EXERCISE INSTRUCTIONS — How do the lines below between the ones holding "At the WC level, hexagonal" and "According to r2SCAN, Fe4CoSb4", inclusive, read? Give them again exactly, with no other lines.
::: PROVIDED DATA :::
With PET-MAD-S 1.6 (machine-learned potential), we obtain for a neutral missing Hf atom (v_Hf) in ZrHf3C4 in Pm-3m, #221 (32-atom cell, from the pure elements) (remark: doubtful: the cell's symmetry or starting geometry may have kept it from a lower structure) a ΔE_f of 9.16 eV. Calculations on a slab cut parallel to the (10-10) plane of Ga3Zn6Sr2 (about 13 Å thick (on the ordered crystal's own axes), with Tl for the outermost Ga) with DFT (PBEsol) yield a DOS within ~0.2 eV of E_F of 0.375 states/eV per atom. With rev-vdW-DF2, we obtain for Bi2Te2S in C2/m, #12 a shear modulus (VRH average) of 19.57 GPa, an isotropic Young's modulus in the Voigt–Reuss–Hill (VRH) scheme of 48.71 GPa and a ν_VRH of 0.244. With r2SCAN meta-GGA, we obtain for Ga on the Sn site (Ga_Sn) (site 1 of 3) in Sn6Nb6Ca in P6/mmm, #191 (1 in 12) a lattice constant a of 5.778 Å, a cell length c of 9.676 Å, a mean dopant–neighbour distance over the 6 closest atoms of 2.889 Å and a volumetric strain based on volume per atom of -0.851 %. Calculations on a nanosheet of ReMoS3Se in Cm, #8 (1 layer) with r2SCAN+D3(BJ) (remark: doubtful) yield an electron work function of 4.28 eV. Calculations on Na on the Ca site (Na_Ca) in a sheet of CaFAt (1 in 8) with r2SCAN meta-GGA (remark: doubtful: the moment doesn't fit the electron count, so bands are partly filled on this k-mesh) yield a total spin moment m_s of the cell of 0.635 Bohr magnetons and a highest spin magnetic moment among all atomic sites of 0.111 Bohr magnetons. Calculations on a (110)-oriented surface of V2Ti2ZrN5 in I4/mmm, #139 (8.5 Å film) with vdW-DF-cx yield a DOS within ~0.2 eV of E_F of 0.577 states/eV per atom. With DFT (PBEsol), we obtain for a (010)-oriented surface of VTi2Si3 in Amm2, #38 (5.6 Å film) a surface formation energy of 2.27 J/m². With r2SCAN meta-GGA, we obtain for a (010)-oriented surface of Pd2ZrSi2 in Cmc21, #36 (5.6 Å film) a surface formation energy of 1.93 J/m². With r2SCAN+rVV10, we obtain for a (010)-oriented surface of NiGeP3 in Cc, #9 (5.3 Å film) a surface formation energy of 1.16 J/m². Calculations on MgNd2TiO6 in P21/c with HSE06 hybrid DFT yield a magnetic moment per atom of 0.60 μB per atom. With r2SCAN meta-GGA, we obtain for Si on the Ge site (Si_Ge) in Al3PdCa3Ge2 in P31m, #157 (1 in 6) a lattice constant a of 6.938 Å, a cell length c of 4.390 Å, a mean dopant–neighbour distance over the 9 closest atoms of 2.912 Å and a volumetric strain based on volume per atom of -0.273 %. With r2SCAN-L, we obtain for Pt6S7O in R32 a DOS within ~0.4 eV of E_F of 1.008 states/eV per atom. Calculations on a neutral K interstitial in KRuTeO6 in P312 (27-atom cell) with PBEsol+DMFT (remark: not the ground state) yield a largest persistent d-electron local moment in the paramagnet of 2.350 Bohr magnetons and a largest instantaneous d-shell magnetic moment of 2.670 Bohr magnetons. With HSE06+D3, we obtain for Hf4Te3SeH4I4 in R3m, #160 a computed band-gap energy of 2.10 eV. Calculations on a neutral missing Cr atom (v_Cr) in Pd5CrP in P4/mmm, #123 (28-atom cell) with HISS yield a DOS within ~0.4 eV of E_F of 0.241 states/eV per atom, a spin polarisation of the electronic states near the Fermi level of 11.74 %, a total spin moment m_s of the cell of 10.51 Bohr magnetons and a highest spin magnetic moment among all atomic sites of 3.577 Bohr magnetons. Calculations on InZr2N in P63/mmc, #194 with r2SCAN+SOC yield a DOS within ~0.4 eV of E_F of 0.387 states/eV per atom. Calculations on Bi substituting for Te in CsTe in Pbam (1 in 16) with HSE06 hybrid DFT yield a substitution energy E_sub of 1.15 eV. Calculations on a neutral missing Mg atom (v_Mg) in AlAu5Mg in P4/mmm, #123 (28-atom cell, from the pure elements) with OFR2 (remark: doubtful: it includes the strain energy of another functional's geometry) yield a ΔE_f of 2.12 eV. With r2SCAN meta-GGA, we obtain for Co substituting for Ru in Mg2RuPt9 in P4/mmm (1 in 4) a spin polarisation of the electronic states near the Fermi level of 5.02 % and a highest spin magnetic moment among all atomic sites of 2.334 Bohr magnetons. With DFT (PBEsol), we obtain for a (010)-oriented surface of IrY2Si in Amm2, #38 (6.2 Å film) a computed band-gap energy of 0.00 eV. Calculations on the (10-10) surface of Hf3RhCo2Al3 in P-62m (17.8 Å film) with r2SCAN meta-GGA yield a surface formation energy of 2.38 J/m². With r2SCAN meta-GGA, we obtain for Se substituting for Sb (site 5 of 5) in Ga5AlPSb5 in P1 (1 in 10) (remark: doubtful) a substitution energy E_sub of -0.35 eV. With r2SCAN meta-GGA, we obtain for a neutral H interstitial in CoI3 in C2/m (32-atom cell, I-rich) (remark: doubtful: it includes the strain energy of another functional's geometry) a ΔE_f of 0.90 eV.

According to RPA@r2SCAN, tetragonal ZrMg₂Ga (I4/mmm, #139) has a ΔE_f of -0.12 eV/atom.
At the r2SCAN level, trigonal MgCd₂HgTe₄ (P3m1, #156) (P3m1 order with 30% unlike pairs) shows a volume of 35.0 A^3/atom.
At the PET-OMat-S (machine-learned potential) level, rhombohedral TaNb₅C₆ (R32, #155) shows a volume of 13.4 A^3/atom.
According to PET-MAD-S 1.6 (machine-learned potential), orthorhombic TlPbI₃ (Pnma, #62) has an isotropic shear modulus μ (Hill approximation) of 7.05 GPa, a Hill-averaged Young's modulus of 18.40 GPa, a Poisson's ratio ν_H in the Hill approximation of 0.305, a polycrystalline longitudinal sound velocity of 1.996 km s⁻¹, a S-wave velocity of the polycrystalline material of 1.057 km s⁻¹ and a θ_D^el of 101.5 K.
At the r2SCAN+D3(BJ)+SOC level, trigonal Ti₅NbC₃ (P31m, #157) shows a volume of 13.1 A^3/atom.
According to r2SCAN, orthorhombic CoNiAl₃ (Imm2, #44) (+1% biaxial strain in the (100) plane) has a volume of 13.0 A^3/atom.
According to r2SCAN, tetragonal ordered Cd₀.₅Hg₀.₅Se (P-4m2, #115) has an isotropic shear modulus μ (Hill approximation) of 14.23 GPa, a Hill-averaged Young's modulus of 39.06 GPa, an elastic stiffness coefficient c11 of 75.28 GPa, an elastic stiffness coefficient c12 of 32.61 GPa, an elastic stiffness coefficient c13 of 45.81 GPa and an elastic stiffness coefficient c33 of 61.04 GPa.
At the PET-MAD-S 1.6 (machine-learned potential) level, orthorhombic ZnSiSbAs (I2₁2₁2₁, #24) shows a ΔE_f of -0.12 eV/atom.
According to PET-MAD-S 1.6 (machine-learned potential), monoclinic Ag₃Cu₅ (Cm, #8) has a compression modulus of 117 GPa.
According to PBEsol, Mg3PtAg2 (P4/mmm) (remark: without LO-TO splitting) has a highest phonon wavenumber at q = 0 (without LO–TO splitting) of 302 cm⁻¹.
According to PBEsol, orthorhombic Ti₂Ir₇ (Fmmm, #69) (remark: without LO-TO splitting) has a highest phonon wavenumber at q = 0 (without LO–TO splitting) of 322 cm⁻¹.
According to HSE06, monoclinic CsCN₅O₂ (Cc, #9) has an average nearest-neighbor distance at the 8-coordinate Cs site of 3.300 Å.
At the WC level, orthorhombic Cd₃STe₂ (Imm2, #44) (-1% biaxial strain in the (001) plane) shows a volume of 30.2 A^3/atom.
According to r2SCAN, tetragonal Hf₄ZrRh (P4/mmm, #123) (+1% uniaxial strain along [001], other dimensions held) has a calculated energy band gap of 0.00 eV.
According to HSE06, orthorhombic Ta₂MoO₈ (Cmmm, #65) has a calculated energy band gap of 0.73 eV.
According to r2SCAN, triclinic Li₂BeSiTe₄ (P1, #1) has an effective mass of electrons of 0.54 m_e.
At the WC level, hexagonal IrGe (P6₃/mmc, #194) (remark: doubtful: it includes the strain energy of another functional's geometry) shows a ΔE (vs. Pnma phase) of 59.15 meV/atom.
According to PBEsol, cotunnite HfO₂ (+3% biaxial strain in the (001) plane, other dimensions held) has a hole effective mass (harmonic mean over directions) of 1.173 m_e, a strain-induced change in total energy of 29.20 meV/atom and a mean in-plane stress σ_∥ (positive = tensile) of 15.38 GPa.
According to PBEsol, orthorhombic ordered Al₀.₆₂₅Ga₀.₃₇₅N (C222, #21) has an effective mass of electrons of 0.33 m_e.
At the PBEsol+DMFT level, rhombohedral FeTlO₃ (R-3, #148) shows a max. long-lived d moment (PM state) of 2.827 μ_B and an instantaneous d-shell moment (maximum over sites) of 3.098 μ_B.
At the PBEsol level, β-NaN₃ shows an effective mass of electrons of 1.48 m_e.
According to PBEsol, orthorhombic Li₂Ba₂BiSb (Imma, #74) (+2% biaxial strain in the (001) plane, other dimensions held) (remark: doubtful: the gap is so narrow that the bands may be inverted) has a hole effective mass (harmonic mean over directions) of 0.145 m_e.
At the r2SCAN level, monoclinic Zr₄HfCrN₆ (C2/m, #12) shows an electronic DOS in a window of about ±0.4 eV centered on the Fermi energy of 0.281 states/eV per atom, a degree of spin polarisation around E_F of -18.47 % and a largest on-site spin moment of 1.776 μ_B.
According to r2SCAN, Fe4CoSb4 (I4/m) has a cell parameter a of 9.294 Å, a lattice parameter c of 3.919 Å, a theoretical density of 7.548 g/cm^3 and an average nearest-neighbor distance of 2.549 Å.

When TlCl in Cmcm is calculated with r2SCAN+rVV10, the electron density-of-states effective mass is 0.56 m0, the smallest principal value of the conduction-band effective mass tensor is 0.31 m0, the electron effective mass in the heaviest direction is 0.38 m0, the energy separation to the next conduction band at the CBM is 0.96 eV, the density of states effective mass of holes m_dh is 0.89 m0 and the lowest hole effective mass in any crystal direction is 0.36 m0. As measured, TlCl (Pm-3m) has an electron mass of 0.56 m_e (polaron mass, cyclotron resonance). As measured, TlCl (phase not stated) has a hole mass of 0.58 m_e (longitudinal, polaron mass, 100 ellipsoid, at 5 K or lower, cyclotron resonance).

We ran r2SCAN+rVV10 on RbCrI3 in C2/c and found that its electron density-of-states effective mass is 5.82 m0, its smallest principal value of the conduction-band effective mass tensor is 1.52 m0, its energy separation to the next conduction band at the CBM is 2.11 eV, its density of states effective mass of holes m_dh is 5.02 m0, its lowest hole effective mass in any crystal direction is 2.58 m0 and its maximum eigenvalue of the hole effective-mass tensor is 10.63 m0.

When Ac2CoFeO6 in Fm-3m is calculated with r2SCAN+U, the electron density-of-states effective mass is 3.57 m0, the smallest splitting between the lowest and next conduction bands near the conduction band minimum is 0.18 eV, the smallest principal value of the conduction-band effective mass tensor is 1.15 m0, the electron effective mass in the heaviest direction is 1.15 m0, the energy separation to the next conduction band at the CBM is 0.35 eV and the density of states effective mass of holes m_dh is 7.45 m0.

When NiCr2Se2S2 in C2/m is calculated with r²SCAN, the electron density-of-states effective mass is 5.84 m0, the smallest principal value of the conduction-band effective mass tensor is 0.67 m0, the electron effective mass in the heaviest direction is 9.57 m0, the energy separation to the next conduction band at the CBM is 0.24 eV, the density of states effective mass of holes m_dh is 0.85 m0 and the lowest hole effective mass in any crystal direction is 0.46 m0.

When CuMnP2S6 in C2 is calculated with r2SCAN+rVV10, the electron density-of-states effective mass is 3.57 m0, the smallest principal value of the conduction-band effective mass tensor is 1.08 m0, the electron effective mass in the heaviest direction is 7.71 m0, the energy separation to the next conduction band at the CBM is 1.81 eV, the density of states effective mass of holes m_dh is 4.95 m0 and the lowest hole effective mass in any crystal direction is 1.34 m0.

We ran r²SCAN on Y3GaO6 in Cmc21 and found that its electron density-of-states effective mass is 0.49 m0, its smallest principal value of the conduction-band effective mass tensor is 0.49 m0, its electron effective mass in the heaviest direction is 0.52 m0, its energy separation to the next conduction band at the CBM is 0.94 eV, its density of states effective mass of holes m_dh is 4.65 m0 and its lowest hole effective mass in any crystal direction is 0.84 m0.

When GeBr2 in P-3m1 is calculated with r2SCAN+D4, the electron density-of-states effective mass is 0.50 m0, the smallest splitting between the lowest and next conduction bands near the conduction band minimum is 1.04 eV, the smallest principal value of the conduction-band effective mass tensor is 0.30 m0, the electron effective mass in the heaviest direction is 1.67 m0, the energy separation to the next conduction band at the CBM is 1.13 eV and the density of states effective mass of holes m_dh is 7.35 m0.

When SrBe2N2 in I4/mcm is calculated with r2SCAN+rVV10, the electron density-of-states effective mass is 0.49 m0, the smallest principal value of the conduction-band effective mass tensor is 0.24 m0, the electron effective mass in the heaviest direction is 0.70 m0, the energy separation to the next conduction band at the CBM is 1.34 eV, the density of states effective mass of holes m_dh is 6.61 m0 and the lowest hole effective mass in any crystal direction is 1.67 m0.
:::
SOLUTION TO THE EXERCISE —
At the WC level, hexagonal IrGe (P6₃/mmc, #194) (remark: doubtful: it includes the strain energy of another functional's geometry) shows a ΔE (vs. Pnma phase) of 59.15 meV/atom.
According to PBEsol, cotunnite HfO₂ (+3% biaxial strain in the (001) plane, other dimensions held) has a hole effective mass (harmonic mean over directions) of 1.173 m_e, a strain-induced change in total energy of 29.20 meV/atom and a mean in-plane stress σ_∥ (positive = tensile) of 15.38 GPa.
According to PBEsol, orthorhombic ordered Al₀.₆₂₅Ga₀.₃₇₅N (C222, #21) has an effective mass of electrons of 0.33 m_e.
At the PBEsol+DMFT level, rhombohedral FeTlO₃ (R-3, #148) shows a max. long-lived d moment (PM state) of 2.827 μ_B and an instantaneous d-shell moment (maximum over sites) of 3.098 μ_B.
At the PBEsol level, β-NaN₃ shows an effective mass of electrons of 1.48 m_e.
According to PBEsol, orthorhombic Li₂Ba₂BiSb (Imma, #74) (+2% biaxial strain in the (001) plane, other dimensions held) (remark: doubtful: the gap is so narrow that the bands may be inverted) has a hole effective mass (harmonic mean over directions) of 0.145 m_e.
At the r2SCAN level, monoclinic Zr₄HfCrN₆ (C2/m, #12) shows an electronic DOS in a window of about ±0.4 eV centered on the Fermi energy of 0.281 states/eV per atom, a degree of spin polarisation around E_F of -18.47 % and a largest on-site spin moment of 1.776 μ_B.
According to r2SCAN, Fe4CoSb4 (I4/m) has a cell parameter a of 9.294 Å, a lattice parameter c of 3.919 Å, a theoretical density of 7.548 g/cm^3 and an average nearest-neighbor distance of 2.549 Å.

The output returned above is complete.